What to produce: Give back, word for word, the line that contains "geometry | 0.41 |" and every line that follows it in the data below.

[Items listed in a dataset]
= = = = =

| Compound | Space group | Case | Method | Remark | E_surf [J m-2] |
|---|---|---|---|---|---|
| U3Si (triuranium silicide) | I4/mcm | (101)-oriented surface, 7.3 Å slab | PBEsol+SOC | doubtful: it includes the strain energy of another functional's geometry | 2.04 |
| La2RuAlO6 | R-3 | (11-20) surface, 5.5 Å film | GGA-PBEsol | - | 1.21 |
| Ti6Ta2Mo | P-3 | (0001)-oriented surface, 5.6 Å slab | PET-OMat-S (machine-learned potential) | - | 2.03 |
| SrCuO6I | P312 | (11-20) surface, 7.7 Å film | r²SCAN | - | 1.20 |
| NbWMo | C2/m | (100)-oriented surface, 7.8 Å slab | r²SCAN | - | 3.32 |
| Ta5W4Cu | P4/mmm | (110)-oriented surface, 9.1 Å slab | GGA-PBEsol | - | 2.96 |
| Ba4PbAt4 | C2/m | (110)-oriented surface, 9.6 Å slab | HSE | - | 0.33 |
| VPtGa | I4mm | (100) surface, 9.7 Å film | r2SCAN+SOC | - | 2.07 |
| YRh2B2C | I4/mmm | (100) surface, 9.4 Å film | HSE | doubtful: it includes the strain energy of another functional's geometry | 1.98 |
| Ag2GeSTe2 | Cmc2_1 | (010)-oriented surface, 7.3 Å slab | HSE | - | 0.12 |
| TiTaIn2 | P4/mmm | (110) surface, 8.3 Å film | r²SCAN | - | 1.37 |
| MgCoZn12 | C2/m | (100)-oriented surface, 10.4 Å slab | SevenNet-l3i5 (machine-learned potential) | - | 0.74 |
| Tl2ZrF6 | P-3m1 | (10-10)-oriented surface, 10.5 Å slab | GGA-PBEsol | - | 0.11 |
| scheelite-type LiBiF4 | - | (101)-oriented surface, 4.8 Å slab | SCAN+rVV10 | doubtful: it includes the strain energy of another functional's geometry | 0.66 |
| La2RhPdGe4 | Amm2 | (110)-oriented surface, 7.7 Å slab | optB88-vdW | doubtful: it includes the strain energy of another functional's geometry | 1.23 |
| SrAuP | P63/mmc | (11-20) surface, 6.5 Å film | GGA-PBEsol | - | 0.96 |
| Y2ZrP3 | I4/mmm | (100)-oriented surface, 7.7 Å slab | HSE | doubtful: it includes the strain energy of another functional's geometry | 1.52 |
| In2Al3P2As3 | Imm2 | (100) surface, 6.1 Å film | SevenNet-0 (machine-learned potential) | - | 0.57 |
| RbCaCO3F | P-6m2 | (11-20)-oriented surface, 5.1 Å slab | GAM | doubtful: it includes the strain energy of another functional's geometry | 0.41 |
| Cs2RbMnO4 | Imm2 | (100)-oriented surface, 15.7 Å slab | GGA-PBEsol | - | 0.31 |
| CrSi2-type tantalum digermanide | - | (11-20)-oriented surface, 4.1 Å slab | r²SCAN | - | 1.43 |
| Ta3Mo | P4/nmm | (101)-oriented surface, 9.4 Å slab | HSE12s | doubtful: it includes the strain energy of another functional's geometry | 3.07 |
| Sr2CdO3 | P-3m1 | (10-10)-oriented surface, 12.3 Å slab | MS-B86bl | doubtful: it includes the strain energy of another functional's geometry | 1.13 |
| cristobalite-type germania | P4_12_12 | (100)-oriented surface, 7.5 Å slab | HSE | - | 0.42 |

= = = = =

Task result:
| RbCaCO3F | P-6m2 | (11-20)-oriented surface, 5.1 Å slab | GAM | doubtful: it includes the strain energy of another functional's geometry | 0.41 |
| Cs2RbMnO4 | Imm2 | (100)-oriented surface, 15.7 Å slab | GGA-PBEsol | - | 0.31 |
| CrSi2-type tantalum digermanide | - | (11-20)-oriented surface, 4.1 Å slab | r²SCAN | - | 1.43 |
| Ta3Mo | P4/nmm | (101)-oriented surface, 9.4 Å slab | HSE12s | doubtful: it includes the strain energy of another functional's geometry | 3.07 |
| Sr2CdO3 | P-3m1 | (10-10)-oriented surface, 12.3 Å slab | MS-B86bl | doubtful: it includes the strain energy of another functional's geometry | 1.13 |
| cristobalite-type germania | P4_12_12 | (100)-oriented surface, 7.5 Å slab | HSE | - | 0.42 |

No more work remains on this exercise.